In the data below, find every line with the word "fraction" and copy it.
══ SOURCE MATERIAL
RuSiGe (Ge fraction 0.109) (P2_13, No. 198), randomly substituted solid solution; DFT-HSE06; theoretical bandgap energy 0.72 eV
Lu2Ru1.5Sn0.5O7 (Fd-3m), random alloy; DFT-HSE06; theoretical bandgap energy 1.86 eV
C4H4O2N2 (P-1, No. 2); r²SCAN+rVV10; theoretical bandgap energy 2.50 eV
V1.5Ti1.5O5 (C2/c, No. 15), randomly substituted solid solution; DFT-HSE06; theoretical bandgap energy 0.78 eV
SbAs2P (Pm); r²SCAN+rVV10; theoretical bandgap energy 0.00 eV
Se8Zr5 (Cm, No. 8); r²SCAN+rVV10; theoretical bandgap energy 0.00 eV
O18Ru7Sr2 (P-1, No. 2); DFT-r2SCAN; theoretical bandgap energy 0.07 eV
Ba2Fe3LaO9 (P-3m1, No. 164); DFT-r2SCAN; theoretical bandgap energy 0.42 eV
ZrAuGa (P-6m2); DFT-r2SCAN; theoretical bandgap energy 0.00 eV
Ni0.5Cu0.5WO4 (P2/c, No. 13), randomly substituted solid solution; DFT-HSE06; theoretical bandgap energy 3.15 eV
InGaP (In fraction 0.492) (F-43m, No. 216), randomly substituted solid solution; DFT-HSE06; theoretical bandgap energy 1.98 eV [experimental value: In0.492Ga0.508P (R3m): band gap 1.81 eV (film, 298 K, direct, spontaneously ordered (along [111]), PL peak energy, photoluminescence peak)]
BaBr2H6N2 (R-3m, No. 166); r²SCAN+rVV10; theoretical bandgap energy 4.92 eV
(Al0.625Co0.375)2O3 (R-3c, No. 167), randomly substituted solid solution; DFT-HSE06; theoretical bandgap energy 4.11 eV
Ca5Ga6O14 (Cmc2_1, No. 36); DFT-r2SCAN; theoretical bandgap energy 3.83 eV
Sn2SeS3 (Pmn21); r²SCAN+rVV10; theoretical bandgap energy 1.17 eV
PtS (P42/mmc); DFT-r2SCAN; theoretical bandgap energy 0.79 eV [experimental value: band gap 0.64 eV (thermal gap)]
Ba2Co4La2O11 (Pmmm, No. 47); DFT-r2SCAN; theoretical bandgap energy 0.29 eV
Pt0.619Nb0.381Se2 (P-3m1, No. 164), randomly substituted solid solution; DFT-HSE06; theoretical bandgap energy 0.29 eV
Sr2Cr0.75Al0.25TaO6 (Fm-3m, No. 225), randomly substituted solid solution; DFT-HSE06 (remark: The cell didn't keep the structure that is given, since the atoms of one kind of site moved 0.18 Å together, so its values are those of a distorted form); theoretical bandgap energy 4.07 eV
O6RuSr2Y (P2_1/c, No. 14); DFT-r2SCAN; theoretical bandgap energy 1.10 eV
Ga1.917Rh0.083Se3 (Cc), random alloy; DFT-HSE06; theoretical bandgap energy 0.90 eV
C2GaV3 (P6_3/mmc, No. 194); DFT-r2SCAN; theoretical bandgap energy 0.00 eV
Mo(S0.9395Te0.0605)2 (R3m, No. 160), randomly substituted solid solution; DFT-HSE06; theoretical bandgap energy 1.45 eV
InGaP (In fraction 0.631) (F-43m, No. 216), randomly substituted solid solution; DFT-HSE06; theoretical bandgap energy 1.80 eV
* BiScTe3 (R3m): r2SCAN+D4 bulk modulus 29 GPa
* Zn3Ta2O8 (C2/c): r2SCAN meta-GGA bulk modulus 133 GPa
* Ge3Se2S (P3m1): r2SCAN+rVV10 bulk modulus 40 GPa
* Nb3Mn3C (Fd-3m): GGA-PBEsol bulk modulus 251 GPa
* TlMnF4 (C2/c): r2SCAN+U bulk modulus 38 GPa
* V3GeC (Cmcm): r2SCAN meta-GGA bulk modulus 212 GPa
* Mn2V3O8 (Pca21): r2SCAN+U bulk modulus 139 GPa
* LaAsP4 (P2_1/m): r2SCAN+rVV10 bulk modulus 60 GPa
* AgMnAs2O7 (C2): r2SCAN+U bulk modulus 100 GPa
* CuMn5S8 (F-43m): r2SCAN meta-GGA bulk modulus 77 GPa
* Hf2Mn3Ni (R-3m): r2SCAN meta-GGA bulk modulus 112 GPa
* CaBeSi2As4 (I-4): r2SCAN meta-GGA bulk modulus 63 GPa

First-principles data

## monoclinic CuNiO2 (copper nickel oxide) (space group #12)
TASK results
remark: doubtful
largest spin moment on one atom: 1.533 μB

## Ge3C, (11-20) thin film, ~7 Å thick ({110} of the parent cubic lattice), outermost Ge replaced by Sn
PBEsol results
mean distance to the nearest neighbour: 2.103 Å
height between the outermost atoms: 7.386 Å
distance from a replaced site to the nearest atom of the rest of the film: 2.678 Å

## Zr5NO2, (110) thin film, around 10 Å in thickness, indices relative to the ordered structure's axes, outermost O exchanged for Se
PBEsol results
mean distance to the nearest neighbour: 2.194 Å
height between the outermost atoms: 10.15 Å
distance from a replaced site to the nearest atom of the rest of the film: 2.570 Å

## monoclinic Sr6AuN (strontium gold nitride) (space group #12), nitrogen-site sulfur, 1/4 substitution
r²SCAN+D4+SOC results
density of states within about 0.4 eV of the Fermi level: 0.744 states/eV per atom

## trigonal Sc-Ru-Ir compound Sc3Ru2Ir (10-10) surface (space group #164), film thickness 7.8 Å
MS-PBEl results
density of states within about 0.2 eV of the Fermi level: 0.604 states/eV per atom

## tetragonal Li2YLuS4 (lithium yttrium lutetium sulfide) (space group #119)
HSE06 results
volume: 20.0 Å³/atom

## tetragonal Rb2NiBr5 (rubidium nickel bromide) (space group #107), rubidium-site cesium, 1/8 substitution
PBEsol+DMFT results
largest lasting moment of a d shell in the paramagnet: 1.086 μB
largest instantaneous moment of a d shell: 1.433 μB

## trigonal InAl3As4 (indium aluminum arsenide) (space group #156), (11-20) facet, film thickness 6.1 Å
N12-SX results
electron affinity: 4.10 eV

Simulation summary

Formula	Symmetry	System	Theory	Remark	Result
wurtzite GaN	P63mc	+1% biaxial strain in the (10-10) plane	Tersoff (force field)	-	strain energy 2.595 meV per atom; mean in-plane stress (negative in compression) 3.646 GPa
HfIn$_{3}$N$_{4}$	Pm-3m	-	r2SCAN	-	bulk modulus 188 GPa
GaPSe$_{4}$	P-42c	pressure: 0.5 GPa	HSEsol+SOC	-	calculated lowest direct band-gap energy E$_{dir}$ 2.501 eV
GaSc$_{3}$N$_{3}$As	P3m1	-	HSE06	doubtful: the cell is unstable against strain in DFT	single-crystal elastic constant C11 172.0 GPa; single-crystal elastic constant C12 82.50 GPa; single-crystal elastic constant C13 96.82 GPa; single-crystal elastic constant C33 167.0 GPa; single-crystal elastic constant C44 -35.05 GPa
════
> REPLY TO THE TASK
RuSiGe (Ge fraction 0.109) (P2_13, No. 198), randomly substituted solid solution; DFT-HSE06; theoretical bandgap energy 0.72 eV
InGaP (In fraction 0.492) (F-43m, No. 216), randomly substituted solid solution; DFT-HSE06; theoretical bandgap energy 1.98 eV [experimental value: In0.492Ga0.508P (R3m): band gap 1.81 eV (film, 298 K, direct, spontaneously ordered (along [111]), PL peak energy, photoluminescence peak)]
InGaP (In fraction 0.631) (F-43m, No. 216), randomly substituted solid solution; DFT-HSE06; theoretical bandgap energy 1.80 eV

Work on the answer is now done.